Task requirements:
If a line below contains the string "cell", return that line.

Supplied data:
--- START ---

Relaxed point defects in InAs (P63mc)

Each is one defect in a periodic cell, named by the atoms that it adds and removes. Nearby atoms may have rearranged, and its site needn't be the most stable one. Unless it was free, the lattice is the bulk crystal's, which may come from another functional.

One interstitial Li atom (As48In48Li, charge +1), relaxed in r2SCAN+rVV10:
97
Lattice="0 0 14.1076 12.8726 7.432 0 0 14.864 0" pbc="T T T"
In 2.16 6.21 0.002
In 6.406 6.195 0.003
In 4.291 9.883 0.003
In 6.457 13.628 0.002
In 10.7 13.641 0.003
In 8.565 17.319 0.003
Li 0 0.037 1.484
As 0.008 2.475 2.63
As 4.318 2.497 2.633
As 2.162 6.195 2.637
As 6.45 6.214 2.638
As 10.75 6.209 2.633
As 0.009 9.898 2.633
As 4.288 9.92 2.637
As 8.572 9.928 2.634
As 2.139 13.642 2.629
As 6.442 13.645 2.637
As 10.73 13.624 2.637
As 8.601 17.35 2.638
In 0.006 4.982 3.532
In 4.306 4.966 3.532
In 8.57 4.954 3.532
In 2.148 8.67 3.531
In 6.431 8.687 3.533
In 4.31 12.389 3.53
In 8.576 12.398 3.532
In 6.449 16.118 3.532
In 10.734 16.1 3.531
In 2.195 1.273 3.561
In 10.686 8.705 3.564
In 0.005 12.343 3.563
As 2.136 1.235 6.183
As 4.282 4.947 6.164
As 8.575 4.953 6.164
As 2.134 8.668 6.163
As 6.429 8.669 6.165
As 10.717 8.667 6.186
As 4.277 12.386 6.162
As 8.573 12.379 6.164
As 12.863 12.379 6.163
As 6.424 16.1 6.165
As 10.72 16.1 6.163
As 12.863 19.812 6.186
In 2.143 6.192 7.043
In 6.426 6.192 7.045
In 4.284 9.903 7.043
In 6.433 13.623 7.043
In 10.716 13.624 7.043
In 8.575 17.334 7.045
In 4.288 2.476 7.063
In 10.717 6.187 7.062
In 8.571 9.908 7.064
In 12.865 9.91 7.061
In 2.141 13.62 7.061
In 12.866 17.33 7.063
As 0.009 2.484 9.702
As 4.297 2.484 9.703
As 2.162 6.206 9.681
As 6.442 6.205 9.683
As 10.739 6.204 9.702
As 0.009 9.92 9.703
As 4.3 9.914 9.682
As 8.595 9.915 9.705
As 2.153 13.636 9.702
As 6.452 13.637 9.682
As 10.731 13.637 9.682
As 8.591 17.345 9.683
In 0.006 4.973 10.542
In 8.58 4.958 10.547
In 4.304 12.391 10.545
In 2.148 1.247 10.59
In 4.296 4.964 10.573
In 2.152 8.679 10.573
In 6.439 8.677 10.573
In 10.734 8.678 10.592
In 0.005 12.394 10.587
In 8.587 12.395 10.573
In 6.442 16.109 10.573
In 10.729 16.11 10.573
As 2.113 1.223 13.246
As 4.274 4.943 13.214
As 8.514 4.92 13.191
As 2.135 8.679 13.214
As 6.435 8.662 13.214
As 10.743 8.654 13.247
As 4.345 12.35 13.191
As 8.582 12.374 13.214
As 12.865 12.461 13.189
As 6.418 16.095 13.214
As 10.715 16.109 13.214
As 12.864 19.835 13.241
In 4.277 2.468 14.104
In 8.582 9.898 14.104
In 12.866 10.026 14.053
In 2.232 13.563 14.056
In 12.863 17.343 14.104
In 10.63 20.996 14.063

--- END ---
--- START ---

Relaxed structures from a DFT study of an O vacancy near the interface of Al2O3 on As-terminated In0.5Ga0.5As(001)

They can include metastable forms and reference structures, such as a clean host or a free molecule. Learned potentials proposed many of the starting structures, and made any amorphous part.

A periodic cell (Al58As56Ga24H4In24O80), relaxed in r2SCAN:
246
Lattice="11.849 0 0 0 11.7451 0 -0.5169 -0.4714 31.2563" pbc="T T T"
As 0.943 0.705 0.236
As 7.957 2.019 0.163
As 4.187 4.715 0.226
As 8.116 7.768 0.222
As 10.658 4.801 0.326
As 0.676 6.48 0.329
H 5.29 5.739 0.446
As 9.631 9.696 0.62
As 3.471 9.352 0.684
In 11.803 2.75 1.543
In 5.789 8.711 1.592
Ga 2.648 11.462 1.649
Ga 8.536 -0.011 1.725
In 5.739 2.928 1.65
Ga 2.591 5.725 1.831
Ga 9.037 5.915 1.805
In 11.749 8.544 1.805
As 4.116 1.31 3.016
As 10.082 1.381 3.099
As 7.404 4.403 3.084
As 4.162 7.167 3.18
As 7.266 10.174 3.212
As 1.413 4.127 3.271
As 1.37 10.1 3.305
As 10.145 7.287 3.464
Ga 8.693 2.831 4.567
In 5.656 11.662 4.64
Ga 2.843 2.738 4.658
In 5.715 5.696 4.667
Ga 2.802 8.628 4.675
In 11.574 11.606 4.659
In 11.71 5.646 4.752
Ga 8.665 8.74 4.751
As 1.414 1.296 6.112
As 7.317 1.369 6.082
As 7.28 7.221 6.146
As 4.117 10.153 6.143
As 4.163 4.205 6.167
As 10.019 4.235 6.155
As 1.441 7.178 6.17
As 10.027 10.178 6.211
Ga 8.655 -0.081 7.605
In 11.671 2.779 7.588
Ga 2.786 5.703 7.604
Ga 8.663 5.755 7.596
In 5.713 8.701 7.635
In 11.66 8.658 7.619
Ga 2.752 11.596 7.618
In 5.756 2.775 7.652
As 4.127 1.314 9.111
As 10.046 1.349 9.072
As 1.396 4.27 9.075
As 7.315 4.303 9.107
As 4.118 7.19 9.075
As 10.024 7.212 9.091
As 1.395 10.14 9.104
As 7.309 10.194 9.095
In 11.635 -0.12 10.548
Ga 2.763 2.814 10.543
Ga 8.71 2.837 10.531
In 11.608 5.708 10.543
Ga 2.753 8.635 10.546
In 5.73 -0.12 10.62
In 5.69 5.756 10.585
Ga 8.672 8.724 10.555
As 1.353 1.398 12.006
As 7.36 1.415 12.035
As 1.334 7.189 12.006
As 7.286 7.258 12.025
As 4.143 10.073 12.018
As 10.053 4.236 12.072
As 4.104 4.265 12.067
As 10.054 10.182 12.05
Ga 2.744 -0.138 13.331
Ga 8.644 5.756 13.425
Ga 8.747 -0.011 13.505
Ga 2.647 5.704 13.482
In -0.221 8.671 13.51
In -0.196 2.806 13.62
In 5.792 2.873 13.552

--- END ---
--- START ---

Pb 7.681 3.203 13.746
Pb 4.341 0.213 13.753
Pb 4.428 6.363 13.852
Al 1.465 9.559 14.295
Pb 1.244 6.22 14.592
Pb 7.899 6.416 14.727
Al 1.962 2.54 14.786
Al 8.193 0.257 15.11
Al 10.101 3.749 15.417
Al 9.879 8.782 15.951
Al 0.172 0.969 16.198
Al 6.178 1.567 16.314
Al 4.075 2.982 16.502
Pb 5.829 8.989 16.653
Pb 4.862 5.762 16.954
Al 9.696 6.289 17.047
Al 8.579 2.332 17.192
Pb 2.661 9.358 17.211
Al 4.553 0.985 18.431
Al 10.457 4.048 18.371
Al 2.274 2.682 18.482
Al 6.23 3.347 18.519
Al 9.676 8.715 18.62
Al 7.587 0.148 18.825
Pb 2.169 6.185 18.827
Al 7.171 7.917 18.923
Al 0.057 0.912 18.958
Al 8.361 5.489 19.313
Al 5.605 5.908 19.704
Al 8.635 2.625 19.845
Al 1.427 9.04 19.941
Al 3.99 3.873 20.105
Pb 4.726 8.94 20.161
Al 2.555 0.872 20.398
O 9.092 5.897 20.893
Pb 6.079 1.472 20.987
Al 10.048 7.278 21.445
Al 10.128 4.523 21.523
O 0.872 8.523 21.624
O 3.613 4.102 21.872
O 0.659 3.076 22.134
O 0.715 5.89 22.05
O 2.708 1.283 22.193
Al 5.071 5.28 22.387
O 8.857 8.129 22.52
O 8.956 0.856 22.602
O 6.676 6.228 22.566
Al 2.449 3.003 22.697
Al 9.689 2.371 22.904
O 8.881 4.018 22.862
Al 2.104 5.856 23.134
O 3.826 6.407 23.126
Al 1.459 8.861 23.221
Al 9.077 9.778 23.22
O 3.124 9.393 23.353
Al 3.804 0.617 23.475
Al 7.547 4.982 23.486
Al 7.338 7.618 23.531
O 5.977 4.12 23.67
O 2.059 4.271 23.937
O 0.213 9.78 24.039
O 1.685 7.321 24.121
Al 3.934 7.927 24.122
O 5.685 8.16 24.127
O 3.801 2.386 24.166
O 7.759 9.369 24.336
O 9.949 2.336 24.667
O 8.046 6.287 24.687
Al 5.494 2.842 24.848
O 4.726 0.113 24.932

--- END ---

Expected output:
Each is one defect in a periodic cell, named by the atoms that it adds and removes. Nearby atoms may have rearranged, and its site needn't be the most stable one. Unless it was free, the lattice is the bulk crystal's, which may come from another functional.
A periodic cell (Al58As56Ga24H4In24O80), relaxed in r2SCAN:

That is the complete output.